:: Task statement ::
Which of the lines in the data below contain the string "channel"? Copy each of them.

● ● ● ● ●

First-principles data

formula; symmetry; theory; result
Mn3O8Te; P1, triclinic; r2SCAN+U; separation of the two highest valence bands in the VBM spin channel 0.36 eV
cobalt indium telluride CoIn2Te4; I-42m, tetragonal; r2SCAN+rVV10; separation of the two highest valence bands in the VBM spin channel 0.06 eV
Fe2O9S2; C2/m, monoclinic; r2SCAN+U; separation of the two highest valence bands in the VBM spin channel 0.01 eV
Na4(O2)F5; C2/m; DFT-r2SCAN; "separation of the two highest valence bands in the VBM spin channel 0.52 eV; energy distance to the opposite-spin VBM 0.54 eV"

Intact adsorbed MeOH on bare Mo(110) surface (coverage 0.89 × 10¹⁴ cm⁻²) was studied in r2SCAN on r2SCAN+rVV10 geometries (remark: at best metastable, as a reacted form is lower), where its surface work function in the presence of the adsorbate equals 3.91 eV.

We ran r2SCAN on r2SCAN+rVV10 geometries on a polar o-phase (Pca21) ZrO<sub>2</sub> (101) film with 8 layers of metal ions and vacuum on both sides (polar axis along c, clean surfaces) (remark: not checked against measurements; includes the effect of the field from its faces' net charge; it may have no barrier to the lower form; only metastable) and found that its slab energy in excess of the bulk crystal divided by the total area of both surfaces is 1.901 J m⁻² and its relative energy ΔE referenced to monoclinic P21/c bulk is 600.0 meV per cation.
When a freestanding HfO<sub>2</sub> membrane with (101) faces and 2 cation layers, derived from the tetragonal P42/nmc polymorph (hkl for a 3.6 × 3.6 × 5.2 Å cell, adsorbate-free, in-plane cell optimized, areas quoted as cleaved) is calculated with one-shot HSE06 on r2SCAN+rVV10 orbitals and geometries (remark: not checked against measurements; the film left that phase as it relaxed, and what it became depends on the search), the slab energy in excess of the bulk crystal divided by the total area of both surfaces is 0.756 J m⁻² and the relative energy ΔE referenced to monoclinic P21/c bulk is 682.7 meV per cation.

● ● ● ● ●

:: Solution for this problem ::
Mn3O8Te; P1, triclinic; r2SCAN+U; separation of the two highest valence bands in the VBM spin channel 0.36 eV
cobalt indium telluride CoIn2Te4; I-42m, tetragonal; r2SCAN+rVV10; separation of the two highest valence bands in the VBM spin channel 0.06 eV
Fe2O9S2; C2/m, monoclinic; r2SCAN+U; separation of the two highest valence bands in the VBM spin channel 0.01 eV
Na4(O2)F5; C2/m; DFT-r2SCAN; "separation of the two highest valence bands in the VBM spin channel 0.52 eV; energy distance to the opposite-spin VBM 0.54 eV"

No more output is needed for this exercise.